◆ WORK TO BE COMPLETED: Of the lines below, count those containing the word "mean". Reply with the number alone.

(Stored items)

Crystal & Space group & System & experiment & Theory & Remark & Result \\
\hline
Sr$_2$TaN$_3$ & Cmc2$_1$, orthorhombic & electron carriers & - & HSE06+SOC & - & Seebeck coefficient at 900 K (doping 1e+18 per cm³) -565 μV/K; Seebeck coefficient at 900 K (doping 1e+19 per cm³) -368 μV/K; Seebeck coefficient at 900 K (doping 1e+20 per cm³) -188 μV/K; Seebeck coefficient at 900 K (doping 1e+21 per cm³) -100 μV/K \\
Ca$_6$ZrO$_8$ & Fm$\bar{3}$m, cubic & electron carriers & - & r2SCAN+SOC & - & Seebeck coefficient at 900 K (doping 1e+18 per cm³) -708 μV/K; Seebeck coefficient at 900 K (doping 1e+19 per cm³) -510 μV/K; Seebeck coefficient at 900 K (doping 1e+20 per cm³) -314 μV/K; Seebeck coefficient at 900 K (doping 1e+21 per cm³) -136 μV/K \\
V$_3$As$_2$O$_9$ & P4bm, tetragonal & 300 K & - & r2SCAN+U+rVV10 & - & median free path (heat carriers) 69 nm; median speed (heat carriers) 3.5 km/s; median lifetime (heat carriers) 15 ps \\
zinc gallium telluride (ZnGa$_2$Te$_4$) & I$\bar{4}$2m, tetragonal & 600 K & - & r2SCAN+rVV10 & - & lattice thermal conductivity (a) 3.2 W/(m K); lattice thermal conductivity (b) 3.2 W/(m K); lattice thermal conductivity (c) 2.5 W/(m K) \\
YPt$_2$B & P6$_2$22, hexagonal & electron carriers & - & r2SCAN+SOC & The undoped crystal's own electrons and holes change the coefficient by 10 μV/K or more up to 10²⁰ per cm³ at 300 K, up to 10²¹ at 600 K and up to 10²¹ at 900 K, and the second set's often at heavier doping and lower temperature too. Those values hang on the overlap, and on giving electrons and holes the same relaxation time. r2SCAN can close a real gap. HSE06 gives these bands no gap & Seebeck coefficient at 900 K (doping 1e+18 per cm³) -30 μV/K; Seebeck coefficient at 900 K (doping 1e+19 per cm³) -30 μV/K; Seebeck coefficient at 900 K (doping 1e+20 per cm³) -34 μV/K; Seebeck coefficient at 900 K (doping 1e+21 per cm³) -59 μV/K \\
Zn$_3$GaCr$_8$S$_{16}$ & R3m, rhombohedral & - & - & r²SCAN & - & mean phonon frequency (Zn) 149 cm-1; mean phonon frequency (Ga) 171 cm-1; mean phonon frequency (Cr) 237 cm-1; mean phonon frequency (S) 276 cm-1 \\
B8O & Pm & - & - & r²SCAN & - & vibrational free energy (50 K) 138 meV/atom; vibrational free energy (100 K) 138 meV/atom; vibrational free energy (200 K) 136 meV/atom; vibrational free energy (298 K) 133 meV/atom; vibrational free energy (600 K) 100 meV/atom; vibrational free energy (1000 K) 11 meV/atom \\
La15GdO24 & C2 & - & - & r²SCAN & - & rms displacement at 298 K (O, a) 0.088 Å; rms displacement at 298 K (O, b) 0.088 Å; rms displacement at 298 K (O, c) 0.088 Å \\
Mg$_3$Si$_4$O$_{10}$(OH)$_2$ & P$\bar{1}$, triclinic & - & refractive index = 1.59 (talc, at 589 nm, anisotropic crystal), size of the birefringence = 0.05 (talc, at 589 nm, gamma minus alpha) & r2SCAN and r2SCAN+rVV10 & - & electronic permittivity 2.50; ionic permittivity 2.79; refractive index 1.58; birefringence 0.043; reflectance below the gap 0.050; electronic polarisability 17.6 Å³ per formula unit \\
WMoO$_4$ & Cmmm, orthorhombic & - & - & r2SCAN+U & - & mean phonon frequency (W) 181 cm-1; mean phonon frequency (Mo) 237 cm-1; mean phonon frequency (O) 470 cm-1 \\
CaAl$_2$Te$_4$ & P4/nbm, tetragonal & electron carriers & - & HSE06+SOC & - & Seebeck coefficient at 900 K (doping 1e+18 per cm³) -522 μV/K; Seebeck coefficient at 900 K (doping 1e+19 per cm³) -329 μV/K; Seebeck coefficient at 900 K (doping 1e+20 per cm³) -164 μV/K \\
Gd2W3O12 & Pbcn & - & - & r2SCAN and HSE06 & - & strongest infrared line 826 cm-1; strongest infrared line's intensity 4083 km/mol; total infrared intensity 14624 km/mol; highest polar longitudinal frequency 1002 cm-1 \\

◆ OUTPUT: 2